- What the task asks
Your answer should be the lines of the material that include the word "doping".

- Source material
--------------------------------------------------

Simulation summary

Task: estimate the HSE06 hybrid DFT result for FeB-type HfSi (Pnma) (r2SCAN structure, axes b < c < a).
Answer: specific Sharvin conductance, (001) plane 0.211 ×10¹⁵ S/m², specific Sharvin conductance, (100) plane 0.224 ×10¹⁵ S/m², specific Sharvin conductance, (010) plane 0.240 ×10¹⁵ S/m², specific Sharvin conductance, (110) plane 0.233 ×10¹⁵ S/m², specific Sharvin conductance, (101) plane 0.220 ×10¹⁵ S/m² and specific Sharvin conductance, (011) plane 0.235 ×10¹⁵ S/m²

Task: estimate the HSE06 hybrid DFT result for Ta$_{3}$S$_{2}$ (Aem2, no. 39) (at the r2SCAN equilibrium geometry, lattice constants ordered c < a < b) (remark: its Fermi surface is small, so slight doping could change this greatly; it may really have a gap in this method).
Answer: specific Sharvin conductance, (111) plane 0.0158 ×10¹⁵ S/m²

Task: estimate the DFT (PBEsol) result for rock-salt NbC (Fm-3m) (remark: not checked against measurements).
Answer: specific Sharvin conductance, (001) plane 0.936 ×10¹⁵ S/m², specific Sharvin conductance, (110) plane 1.07 ×10¹⁵ S/m², specific Sharvin conductance, (111) plane 1.12 ×10¹⁵ S/m² and ballistic conductance per area, mean over all planes 1.06 ×10¹⁵ S/m²

Q: What does LAK give for SrAu$_{2}$Sn$_{2}$ (P4/nmm, no. 129) (geometry optimized at the r²SCAN level)?
A: The specific Sharvin conductance, (001) plane is 0.346 ×10¹⁵ S/m², the specific Sharvin conductance, (100) plane is 0.527 ×10¹⁵ S/m², the specific Sharvin conductance, (110) plane is 0.512 ×10¹⁵ S/m², the specific Sharvin conductance, (101) plane is 0.517 ×10¹⁵ S/m² and the specific Sharvin conductance, (111) plane is 0.506 ×10¹⁵ S/m².

Q: What does HSE06 hybrid DFT give for BaGe (Cmcm, no. 63) (at the r2SCAN equilibrium geometry, lattice constants ordered c < a < b)?
A: The specific Sharvin conductance, (001) plane is 0.127 ×10¹⁵ S/m², the specific Sharvin conductance, (100) plane is 0.0894 ×10¹⁵ S/m², the specific Sharvin conductance, (010) plane is 0.0399 ×10¹⁵ S/m², the specific Sharvin conductance, (110) plane is 0.0860 ×10¹⁵ S/m², the specific Sharvin conductance, (101) plane is 0.115 ×10¹⁵ S/m² and the specific Sharvin conductance, (011) plane is 0.121 ×10¹⁵ S/m².

Task: estimate the LAK result for ZrNiH (Cmcm) (r2SCAN structure, axes a < c < b).
Answer: specific Sharvin conductance, (111) plane 0.835 ×10¹⁵ S/m²

Q: What does TASK give for MgNiGe (Pnma, no. 62) (remark: not checked against measurements)?
A: The specific Sharvin conductance, (001) plane is 0.496 ×10¹⁵ S/m², the specific Sharvin conductance, (100) plane is 0.381 ×10¹⁵ S/m², the specific Sharvin conductance, (010) plane is 0.668 ×10¹⁵ S/m², the specific Sharvin conductance, (110) plane is 0.601 ×10¹⁵ S/m², the specific Sharvin conductance, (101) plane is 0.456 ×10¹⁵ S/m² and the specific Sharvin conductance, (011) plane is 0.648 ×10¹⁵ S/m².

Task: estimate the HSE06 hybrid DFT result for Li$_{5}$Ni$_{3}$N$_{3}$ (P$\bar{6}$2m, no. 189) (geometry optimized at the r²SCAN level).
Answer: specific Sharvin conductance, (0001) plane 1.28 ×10¹⁵ S/m², specific Sharvin conductance, (10$\bar{1}$0) plane 0.120 ×10¹⁵ S/m², specific Sharvin conductance, (11$\bar{2}$0) plane 0.125 ×10¹⁵ S/m² and specific Sharvin conductance, (10$\bar{1}$1) plane 1.09 ×10¹⁵ S/m²

Task: estimate the DFT (PBEsol) result for Hf$_{2}$Ni$_{3}$Si$_{4}$ (Cmce, no. 64) (r2SCAN-relaxed structure, a < c < b).
Answer: specific Sharvin conductance, (111) plane 0.417 ×10¹⁵ S/m²

Task: estimate the HSE06 hybrid DFT result for CaMo6S8 (R-3) (r2SCAN structure).
Answer: specific Sharvin conductance, (0001) plane 0.190 ×10¹⁵ S/m², specific Sharvin conductance, (10$\bar{1}$0) plane 0.163 ×10¹⁵ S/m², specific Sharvin conductance, (11$\bar{2}$0) plane 0.162 ×10¹⁵ S/m² and specific Sharvin conductance, (10$\bar{1}$1) plane 0.180 ×10¹⁵ S/m²

Task: estimate the LAK result for ScRh$_{3}$B (Pm$\bar{3}$m, no. 221) (geometry optimized at the r²SCAN level).
Answer: specific Sharvin conductance, (001) plane 0.615 ×10¹⁵ S/m², specific Sharvin conductance, (110) plane 0.576 ×10¹⁵ S/m² and specific Sharvin conductance, (111) plane 0.597 ×10¹⁵ S/m²

Task: estimate the HSE06 hybrid DFT result for orthorhombic PtSi (remark: not checked against measurements; the lattice has imaginary phonons at 295 K in one or more functionals).
Answer: specific Sharvin conductance, (111) plane 0.455 ×10¹⁵ S/m² and ballistic conductance per area, mean over all planes 0.445 ×10¹⁵ S/m²

Q: What does r2SCAN with spin–orbit coupling give for LiIrIn2 (Fm-3m) (remark: not checked against measurements)?
A: The specific Sharvin conductance, (001) plane is 0.737 ×10¹⁵ S/m², the specific Sharvin conductance, (110) plane is 0.732 ×10¹⁵ S/m², the specific Sharvin conductance, (111) plane is 0.747 ×10¹⁵ S/m² and the ballistic conductance per area, mean over all planes is 0.738 ×10¹⁵ S/m².

Q: What does r2SCAN with spin–orbit coupling give for B2 TiRh (Pm-3m) (remark: not checked against measurements; the lattice has imaginary phonons at 295 K in one or more functionals)?
A: The specific Sharvin conductance, (001) plane is 1.35 ×10¹⁵ S/m², the specific Sharvin conductance, (110) plane is 1.36 ×10¹⁵ S/m², the specific Sharvin conductance, (111) plane is 1.38 ×10¹⁵ S/m² and the ballistic conductance per area, mean over all planes is 1.36 ×10¹⁵ S/m².

Task: estimate the TASK result for Li$_{2}$Pt (P6/mmm, no. 191) (remark: not checked against measurements; the lattice has imaginary phonons at 295 K in one or more functionals).
Answer: specific Sharvin conductance, (0001) plane 0.869 ×10¹⁵ S/m², specific Sharvin conductance, (10$\bar{1}$0) plane 0.313 ×10¹⁵ S/m², specific Sharvin conductance, (11$\bar{2}$0) plane 0.304 ×10¹⁵ S/m², specific Sharvin conductance, (10$\bar{1}$1) plane 0.722 ×10¹⁵ S/m² and ballistic conductance per area, mean over all planes 0.554 ×10¹⁵ S/m²

Q: What does r2SCAN with spin–orbit coupling give for La2Zn17 (R-3m) (r2SCAN structure)?
A: The specific Sharvin conductance, (0001) plane is 0.349 ×10¹⁵ S/m², the specific Sharvin conductance, (10$\bar{1}$0) plane is 0.343 ×10¹⁵ S/m², the specific Sharvin conductance, (11$\bar{2}$0) plane is 0.337 ×10¹⁵ S/m² and the specific Sharvin conductance, (10$\bar{1}$1) plane is 0.345 ×10¹⁵ S/m².

Q: What does LAK give for L10 PtHg (geometry optimized at the r²SCAN level)?
A: The specific Sharvin conductance, (001) plane is 0.793 ×10¹⁵ S/m², the specific Sharvin conductance, (100) plane is 0.597 ×10¹⁵ S/m², the specific Sharvin conductance, (110) plane is 0.510 ×10¹⁵ S/m², the specific Sharvin conductance, (101) plane is 0.602 ×10¹⁵ S/m² and the specific Sharvin conductance, (111) plane is 0.578 ×10¹⁵ S/m².

Q: What does r2SCAN meta-GGA give for Nb$_{3}$S$_{4}$ (P6$_{3}$/m, no. 176) (geometry optimized at the r²SCAN level)?
A: The specific Sharvin conductance, (0001) plane is 0.308 ×10¹⁵ S/m², the specific Sharvin conductance, (10$\bar{1}$0) plane is 0.102 ×10¹⁵ S/m², the specific Sharvin conductance, (11$\bar{2}$0) plane is 0.102 ×10¹⁵ S/m² and the specific Sharvin conductance, (10$\bar{1}$1) plane is 0.287 ×10¹⁵ S/m².

Q: What does HSE06 hybrid DFT give for SrPdIn (Pnma, no. 62) (r2SCAN-optimized geometry with lattice parameters b < a < c)?
A: The specific Sharvin conductance, (001) plane is 0.266 ×10¹⁵ S/m², the specific Sharvin conductance, (100) plane is 0.310 ×10¹⁵ S/m², the specific Sharvin conductance, (010) plane is 0.503 ×10¹⁵ S/m², the specific Sharvin conductance, (110) plane is 0.487 ×10¹⁵ S/m², the specific Sharvin conductance, (101) plane is 0.300 ×10¹⁵ S/m² and the specific Sharvin conductance, (011) plane is 0.465 ×10¹⁵ S/m².

Task: estimate the HSE06 hybrid DFT result for LiNi$_{2}$Sn (Fm$\bar{3}$m, no. 225) (geometry optimized at the r²SCAN level) (remark: the lattice has imaginary phonons at 295 K in one or more functionals).
Answer: specific Sharvin conductance, (001) plane 1.00 ×10¹⁵ S/m², specific Sharvin conductance, (110) plane 1.01 ×10¹⁵ S/m² and specific Sharvin conductance, (111) plane 1.05 ×10¹⁵ S/m²

Task: estimate the HSE06 hybrid DFT result for LaAlGe (I4$_{1}$md, no. 109) (geometry optimized at the r²SCAN level) (remark: its Fermi surface is small, so slight doping could change this greatly; this method found a gap on its coarse mesh, which may be false).
Answer: specific Sharvin conductance, (001) plane 0.0391 ×10¹⁵ S/m², specific Sharvin conductance, (100) plane 0.0491 ×10¹⁵ S/m², specific Sharvin conductance, (110) plane 0.0530 ×10¹⁵ S/m², specific Sharvin conductance, (101) plane 0.0489 ×10¹⁵ S/m² and specific Sharvin conductance, (111) plane 0.0527 ×10¹⁵ S/m²

Q: What does r2SCAN meta-GGA give for LaPd (Cmcm, no. 63) (remark: not checked against measurements)?
A: The specific Sharvin conductance, (111) plane is 0.658 ×10¹⁵ S/m² and the ballistic conductance per area, mean over all planes is 0.613 ×10¹⁵ S/m².

Task: estimate the DFT (PBEsol) result for MgAg$_{2}$In (Fm$\bar{3}$m, no. 225) (geometry optimized at the r²SCAN level) (remark: the lattice has imaginary phonons at 295 K in one or more functionals).
Answer: specific Sharvin conductance, (001) plane 0.627 ×10¹⁵ S/m², specific Sharvin conductance, (110) plane 0.615 ×10¹⁵ S/m² and specific Sharvin conductance, (111) plane 0.638 ×10¹⁵ S/m²

Q: What does DFT (PBEsol) give for fcc NbH$_{2}$ (geometry optimized at the r²SCAN level)?
A: The specific Sharvin conductance, (001) plane is 0.942 ×10¹⁵ S/m², the specific Sharvin conductance, (110) plane is 0.909 ×10¹⁵ S/m² and the specific Sharvin conductance, (111) plane is 0.897 ×10¹⁵ S/m².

--------------------------------------------------

- Response to the exercise
Task: estimate the HSE06 hybrid DFT result for Ta$_{3}$S$_{2}$ (Aem2, no. 39) (at the r2SCAN equilibrium geometry, lattice constants ordered c < a < b) (remark: its Fermi surface is small, so slight doping could change this greatly; it may really have a gap in this method).
Task: estimate the HSE06 hybrid DFT result for LaAlGe (I4$_{1}$md, no. 109) (geometry optimized at the r²SCAN level) (remark: its Fermi surface is small, so slight doping could change this greatly; this method found a gap on its coarse mesh, which may be false).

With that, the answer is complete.